- **Problem description**:
All lines containing the string "isocyanide" must be copied from the entries.

Saved data entries
----------

Computed values

gaseous InMe(NiPr2), name: (diisopropylamido)(methyl)indium by binary-encounter-Bethe (BEB) theory on Hartree-Fock orbitals with an ωB97M-V threshold (remark: not checked against measurements) → electron-impact TICS at 8 eV 0.245 Å², electron-impact TICS at 10 eV 0.836 Å², electron-impact TICS at 12 eV 1.65 Å², electron-impact TICS at 15 eV 3.68 Å², electron-impact TICS at 20 eV 9.12 Å², electron-impact TICS at 30 eV 17.0 Å²
gaseous Ga(NEtMe)3, name: tris(ethylmethylamido)gallium by binary-encounter-Bethe (BEB) theory on Hartree-Fock orbitals with an ωB97M-V threshold (remark: not checked against measurements) → electron-impact TICS at 8 eV 0.0818 Å², electron-impact TICS at 10 eV 0.677 Å², electron-impact TICS at 12 eV 1.61 Å², electron-impact TICS at 15 eV 4.10 Å², electron-impact TICS at 20 eV 11.0 Å², electron-impact TICS at 30 eV 21.8 Å²
gaseous Rh(C2H4)2, name: bis(ethylene)rhodium by binary-encounter-Bethe (BEB) theory on Hartree-Fock orbitals with an ωB97M-V threshold (remark: not checked against measurements; Hartree-Fock's electronic state may differ from DFT's) → electron-impact TICS at 8 eV 0.0815 Å², electron-impact TICS at 10 eV 0.609 Å², electron-impact TICS at 12 eV 1.76 Å², electron-impact TICS at 15 eV 3.75 Å², electron-impact TICS at 20 eV 7.28 Å², electron-impact TICS at 30 eV 12.3 Å²
gaseous ScCp2, name: bis(cyclopentadienyl)scandium by binary-encounter-Bethe (BEB) theory on Hartree-Fock orbitals with an ωB97M-V threshold (remark: not checked against measurements; Hartree-Fock's electronic state may differ from DFT's) → electron-impact TICS at 8 eV 0.459 Å², electron-impact TICS at 10 eV 1.74 Å², electron-impact TICS at 12 eV 3.50 Å², electron-impact TICS at 15 eV 6.02 Å², electron-impact TICS at 20 eV 11.2 Å², electron-impact TICS at 30 eV 18.7 Å²
gaseous SnMe(NMe2)2, name: bis(dimethylamido)(methyl)tin by binary-encounter-Bethe (BEB) theory on Hartree-Fock orbitals with an ωB97M-V threshold (remark: not checked against measurements; its ionization threshold is unsure) → electron-impact TICS at 8 eV 0.226 Å², electron-impact TICS at 10 eV 0.805 Å², electron-impact TICS at 12 eV 1.75 Å², electron-impact TICS at 15 eV 3.66 Å², electron-impact TICS at 20 eV 8.52 Å², electron-impact TICS at 30 eV 15.6 Å²
gaseous YF2, name: yttrium difluoride by binary-encounter-Bethe (BEB) theory on Hartree-Fock orbitals with an ωB97M-V threshold (remark: not checked against measurements; Hartree-Fock's electronic state may differ from DFT's) → electron-impact TICS at 8 eV 0.546 Å², electron-impact TICS at 10 eV 1.18 Å², electron-impact TICS at 12 eV 1.66 Å², electron-impact TICS at 15 eV 2.13 Å², electron-impact TICS at 20 eV 3.04 Å², electron-impact TICS at 30 eV 4.43 Å²
gaseous Si(iPr)3, name: triisopropylsilicon by binary-encounter-Bethe (BEB) theory on Hartree-Fock orbitals with an ωB97M-V threshold (remark: not checked against measurements) → electron-impact TICS at 8 eV 0.300 Å², electron-impact TICS at 10 eV 0.746 Å², electron-impact TICS at 12 eV 1.49 Å², electron-impact TICS at 15 eV 3.68 Å², electron-impact TICS at 20 eV 9.84 Å², electron-impact TICS at 30 eV 18.9 Å²
gaseous Ir(EtCp)2, name: bis(ethylcyclopentadienyl)iridium by binary-encounter-Bethe (BEB) theory on Hartree-Fock orbitals with an ωB97M-V threshold (remark: not checked against measurements; Hartree-Fock's electronic state may differ from DFT's) → electron-impact TICS at 8 eV 0.998 Å², electron-impact TICS at 10 eV 2.11 Å², electron-impact TICS at 12 eV 4.07 Å², electron-impact TICS at 15 eV 7.65 Å², electron-impact TICS at 20 eV 15.6 Å², electron-impact TICS at 30 eV 27.3 Å²
gaseous MnCl(CO), name: carbonylchloromanganese by binary-encounter-Bethe (BEB) theory on Hartree-Fock orbitals with an ωB97M-V threshold (remark: not checked against measurements; Hartree-Fock's electronic state may differ from DFT's) → electron-impact TICS at 8 eV 0.0312 Å², electron-impact TICS at 10 eV 0.237 Å², electron-impact TICS at 12 eV 0.425 Å², electron-impact TICS at 15 eV 1.33 Å², electron-impact TICS at 20 eV 3.15 Å², electron-impact TICS at 30 eV 5.88 Å²
gaseous MoOCl(NEtMe), name: chloro(ethylmethylamido)oxomolybdenum by binary-encounter-Bethe (BEB) theory on Hartree-Fock orbitals with an ωB97M-V threshold (remark: not checked against measurements; its ionization threshold is unsure; Hartree-Fock's electronic state may differ from DFT's; a ground state's spin is unsure) → electron-impact TICS at 8 eV 0.0133 Å², electron-impact TICS at 10 eV 0.201 Å², electron-impact TICS at 12 eV 0.531 Å², electron-impact TICS at 15 eV 1.97 Å², electron-impact TICS at 20 eV 5.80 Å², electron-impact TICS at 30 eV 11.6 Å²
gaseous LaS, name: lanthanum monosulfide by binary-encounter-Bethe (BEB) theory on Hartree-Fock orbitals with an ωB97M-V threshold (remark: not checked against measurements; Hartree-Fock's electronic state may differ from DFT's) → electron-impact TICS at 8 eV 1.54 Å², electron-impact TICS at 10 eV 3.37 Å², electron-impact TICS at 12 eV 5.44 Å², electron-impact TICS at 15 eV 7.75 Å², electron-impact TICS at 20 eV 10.0 Å², electron-impact TICS at 30 eV 12.0 Å²
gaseous Mo(CO)2(CNMe), name: dicarbonyl(methyl isocyanide)molybdenum by binary-encounter-Bethe (BEB) theory on Hartree-Fock orbitals with an ωB97M-V threshold (remark: not checked against measurements; Hartree-Fock's electronic state may differ from DFT's) → electron-impact TICS at 8 eV 0.385 Å², electron-impact TICS at 10 eV 1.67 Å², electron-impact TICS at 12 eV 2.81 Å², electron-impact TICS at 15 eV 4.40 Å², electron-impact TICS at 20 eV 7.76 Å², electron-impact TICS at 30 eV 13.0 Å²
gaseous CuCp(thf), name: (cyclopentadienyl)(tetrahydrofuran)copper by binary-encounter-Bethe (BEB) theory on Hartree-Fock orbitals with an ωB97M-V threshold (remark: not checked against measurements; Hartree-Fock's electronic state may differ from DFT's) → electron-impact TICS at 8 eV 0.545 Å², electron-impact TICS at 10 eV 1.56 Å², electron-impact TICS at 12 eV 2.44 Å², electron-impact TICS at 15 eV 4.29 Å², electron-impact TICS at 20 eV 8.63 Å², electron-impact TICS at 30 eV 15.9 Å²
gaseous Ga(C5Me5)Me2, name: dimethyl(pentamethylcyclopentadienyl)gallium by binary-encounter-Bethe (BEB) theory on Hartree-Fock orbitals with an ωB97M-V threshold (remark: not checked against measurements) → electron-impact TICS at 8 eV 0.387 Å², electron-impact TICS at 10 eV 1.50 Å², electron-impact TICS at 12 eV 2.70 Å², electron-impact TICS at 15 eV 5.22 Å², electron-impact TICS at 20 eV 12.4 Å², electron-impact TICS at 30 eV 22.8 Å²
gaseous TiCpMe, name: (cyclopentadienyl)(methyl)titanium by binary-encounter-Bethe (BEB) theory on Hartree-Fock orbitals with an ωB97M-V threshold (remark: not checked against measurements; Hartree-Fock's electronic state may differ from DFT's) → electron-impact TICS at 8 eV 0.258 Å², electron-impact TICS at 10 eV 0.834 Å², electron-impact TICS at 12 eV 2.01 Å², electron-impact TICS at 15 eV 3.87 Å², electron-impact TICS at 20 eV 7.64 Å², electron-impact TICS at 30 eV 12.9 Å²
gaseous RuCp2, name: bis(cyclopentadienyl)ruthenium by binary-encounter-Bethe (BEB) theory on Hartree-Fock orbitals with an ωB97M-V threshold (remark: not checked against measurements; Hartree-Fock's electronic state may differ from DFT's) → electron-impact TICS at 8 eV 0.403 Å², electron-impact TICS at 10 eV 1.73 Å², electron-impact TICS at 12 eV 3.67 Å², electron-impact TICS at 15 eV 6.56 Å², electron-impact TICS at 20 eV 12.2 Å², electron-impact TICS at 30 eV 20.3 Å²
gaseous SiMe(OMe)2, name: dimethoxo(methyl)silicon by binary-encounter-Bethe (BEB) theory on Hartree-Fock orbitals with an ωB97M-V threshold (remark: not checked against measurements) → electron-impact TICS at 8 eV 0.115 Å², electron-impact TICS at 10 eV 0.434 Å², electron-impact TICS at 12 eV 0.705 Å², electron-impact TICS at 15 eV 1.67 Å², electron-impact TICS at 20 eV 4.43 Å², electron-impact TICS at 30 eV 9.01 Å²
gaseous GaH(AsH3), name: (arsine)hydridogallium by binary-encounter-Bethe (BEB) theory on Hartree-Fock orbitals with an ωB97M-V threshold (remark: not checked against measurements) → electron-impact TICS at 8 eV 0.0460 Å², electron-impact TICS at 10 eV 0.733 Å², electron-impact TICS at 12 eV 1.61 Å², electron-impact TICS at 15 eV 2.96 Å², electron-impact TICS at 20 eV 5.34 Å², electron-impact TICS at 30 eV 7.95 Å²
gaseous Mo(MeCp)(CO), name: carbonyl(methylcyclopentadienyl)molybdenum by binary-encounter-Bethe (BEB) theory on Hartree-Fock orbitals with an ωB97M-V threshold (remark: not checked against measurements; Hartree-Fock's electronic state may differ from DFT's; a ground state's spin is unsure) → electron-impact TICS at 8 eV 0.477 Å², electron-impact TICS at 10 eV 1.39 Å², electron-impact TICS at 12 eV 2.83 Å², electron-impact TICS at 15 eV 4.87 Å², electron-impact TICS at 20 eV 9.16 Å², electron-impact TICS at 30 eV 15.6 Å²
gaseous FeCp(NH2), name: amido(cyclopentadienyl)iron by binary-encounter-Bethe (BEB) theory on Hartree-Fock orbitals with an ωB97M-V threshold (remark: not checked against measurements; its ionization threshold is unsure; Hartree-Fock's electronic state may differ from DFT's) → electron-impact TICS at 8 eV 0.0315 Å², electron-impact TICS at 10 eV 0.550 Å², electron-impact TICS at 12 eV 1.53 Å², electron-impact TICS at 15 eV 3.00 Å², electron-impact TICS at 20 eV 6.21 Å², electron-impact TICS at 30 eV 11.1 Å²
gaseous Ga(C5Me5)Me, name: methyl(pentamethylcyclopentadienyl)gallium by binary-encounter-Bethe (BEB) theory on Hartree-Fock orbitals with an ωB97M-V threshold (remark: not checked against measurements) → electron-impact TICS at 8 eV 0.518 Å², electron-impact TICS at 10 eV 1.76 Å², electron-impact TICS at 12 eV 3.04 Å², electron-impact TICS at 15 eV 5.37 Å², electron-impact TICS at 20 eV 11.8 Å², electron-impact TICS at 30 eV 21.1 Å²
gaseous IrCp(PF3), name: (cyclopentadienyl)(trifluorophosphine)iridium by binary-encounter-Bethe (BEB) theory on Hartree-Fock orbitals with an ωB97M-V threshold (remark: not checked against measurements; Hartree-Fock's electronic state may differ from DFT's; a ground state's spin is unsure) → electron-impact TICS at 8 eV 0.114 Å², electron-impact TICS at 10 eV 0.674 Å², electron-impact TICS at 12 eV 1.60 Å², electron-impact TICS at 15 eV 3.39 Å², electron-impact TICS at 20 eV 6.92 Å², electron-impact TICS at 30 eV 13.2 Å²
gaseous Rh(CNMe), name: (methyl isocyanide)rhodium by binary-encounter-Bethe (BEB) theory on Hartree-Fock orbitals with an ωB97M-V threshold (remark: not checked against measurements; Hartree-Fock's electronic state may differ from DFT's) → electron-impact TICS at 8 eV 0.409 Å², electron-impact TICS at 10 eV 0.944 Å², electron-impact TICS at 12 eV 1.74 Å², electron-impact TICS at 15 eV 3.08 Å², electron-impact TICS at 20 eV 5.32 Å², electron-impact TICS at 30 eV 8.61 Å²
gaseous [Al(NMe2)3]2, name: tris(dimethylamido)aluminium dimer by binary-encounter-Bethe (BEB) theory on Hartree-Fock orbitals with an ωB97M-V threshold (remark: not checked against measurements) → electron-impact TICS at 8 eV 0.143 Å², electron-impact TICS at 10 eV 1.11 Å², electron-impact TICS at 12 eV 2.59 Å², electron-impact TICS at 15 eV 6.43 Å², electron-impact TICS at 20 eV 16.9 Å², electron-impact TICS at 30 eV 33.3 Å²
gaseous ZrF(NH2), name: amidofluorozirconium by binary-encounter-Bethe (BEB) theory on Hartree-Fock orbitals with an ωB97M-V threshold (remark: not checked against measurements; Hartree-Fock's electronic state may differ from DFT's; a ground state's spin is unsure) → electron-impact TICS at 8 eV 0.418 Å², electron-impact TICS at 10 eV 1.07 Å², electron-impact TICS at 12 eV 1.76 Å², electron-impact TICS at 15 eV 2.72 Å², electron-impact TICS at 20 eV 4.29 Å², electron-impact TICS at 30 eV 6.40 Å²
gaseous HfMeCl, name: chloro(methyl)hafnium by binary-encounter-Bethe (BEB) theory on Hartree-Fock orbitals with an ωB97M-V threshold (remark: not checked against measurements; Hartree-Fock's electronic state may differ from DFT's) → electron-impact TICS at 8 eV 0.242 Å², electron-impact TICS at 10 eV 0.974 Å², electron-impact TICS at 12 eV 1.69 Å², electron-impact TICS at 15 eV 3.21 Å², electron-impact TICS at 20 eV 6.00 Å², electron-impact TICS at 30 eV 9.18 Å²
gaseous As(NMe2)3, name: tris(dimethylamino)arsine by binary-encounter-Bethe (BEB) theory on Hartree-Fock orbitals with an ωB97M-V threshold (remark: not checked against measurements) → electron-impact TICS at 8 eV 0.0774 Å², electron-impact TICS at 10 eV 0.706 Å², electron-impact TICS at 12 eV 1.72 Å², electron-impact TICS at 15 eV 3.84 Å², electron-impact TICS at 20 eV 9.33 Å², electron-impact TICS at 30 eV 17.9 Å²
gaseous Ir(chd), name: (1,3-cyclohexadiene)iridium by binary-encounter-Bethe (BEB) theory on Hartree-Fock orbitals with an ωB97M-V threshold (remark: not checked against measurements; Hartree-Fock's electronic state may differ from DFT's) → electron-impact TICS at 8 eV 0.550 Å², electron-impact TICS at 10 eV 1.15 Å², electron-impact TICS at 12 eV 2.39 Å², electron-impact TICS at 15 eV 4.70 Å², electron-impact TICS at 20 eV 8.89 Å², electron-impact TICS at 30 eV 14.9 Å²
gaseous WS, name: tungsten monosulfide by binary-encounter-Bethe (BEB) theory on Hartree-Fock orbitals with an ωB97M-V threshold (remark: not checked against measurements; its ionization threshold is unsure; Hartree-Fock's electronic state may differ from DFT's; a ground state's spin is unsure) → electron-impact TICS at 8 eV 0.0798 Å², electron-impact TICS at 10 eV 0.538 Å², electron-impact TICS at 12 eV 1.24 Å², electron-impact TICS at 15 eV 2.97 Å², electron-impact TICS at 20 eV 5.22 Å², electron-impact TICS at 30 eV 7.62 Å²
gaseous BiS, name: bismuth monosulfide by binary-encounter-Bethe (BEB) theory on Hartree-Fock orbitals with an ωB97M-V threshold (remark: not checked against measurements) → electron-impact TICS at 8 eV 0.0254 Å², electron-impact TICS at 10 eV 0.589 Å², electron-impact TICS at 12 eV 1.64 Å², electron-impact TICS at 15 eV 3.45 Å², electron-impact TICS at 20 eV 5.59 Å², electron-impact TICS at 30 eV 7.89 Å²
gaseous HfH2, name: hafnium dihydride by binary-encounter-Bethe (BEB) theory on Hartree-Fock orbitals with an ωB97M-V threshold (remark: not checked against measurements; Hartree-Fock's electronic state may differ from DFT's; spin-contaminated) → electron-impact TICS at 8 eV 0.241 Å², electron-impact TICS at 10 eV 0.951 Å², electron-impact TICS at 12 eV 1.73 Å², electron-impact TICS at 15 eV 3.14 Å², electron-impact TICS at 20 eV 4.84 Å², electron-impact TICS at 30 eV 6.43 Å²
gaseous SbEt2, name: diethylantimony by binary-encounter-Bethe (BEB) theory on Hartree-Fock orbitals with an ωB97M-V threshold (remark: not checked against measurements) → electron-impact TICS at 8 eV 0.139 Å², electron-impact TICS at 10 eV 0.812 Å², electron-impact TICS at 12 eV 1.84 Å², electron-impact TICS at 15 eV 3.53 Å², electron-impact TICS at 20 eV 7.16 Å², electron-impact TICS at 30 eV 12.1 Å²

----------

- **Result of the exercise**:
gaseous Mo(CO)2(CNMe), name: dicarbonyl(methyl isocyanide)molybdenum by binary-encounter-Bethe (BEB) theory on Hartree-Fock orbitals with an ωB97M-V threshold (remark: not checked against measurements; Hartree-Fock's electronic state may differ from DFT's) → electron-impact TICS at 8 eV 0.385 Å², electron-impact TICS at 10 eV 1.67 Å², electron-impact TICS at 12 eV 2.81 Å², electron-impact TICS at 15 eV 4.40 Å², electron-impact TICS at 20 eV 7.76 Å², electron-impact TICS at 30 eV 13.0 Å²
gaseous Rh(CNMe), name: (methyl isocyanide)rhodium by binary-encounter-Bethe (BEB) theory on Hartree-Fock orbitals with an ωB97M-V threshold (remark: not checked against measurements; Hartree-Fock's electronic state may differ from DFT's) → electron-impact TICS at 8 eV 0.409 Å², electron-impact TICS at 10 eV 0.944 Å², electron-impact TICS at 12 eV 1.74 Å², electron-impact TICS at 15 eV 3.08 Å², electron-impact TICS at 20 eV 5.32 Å², electron-impact TICS at 30 eV 8.61 Å²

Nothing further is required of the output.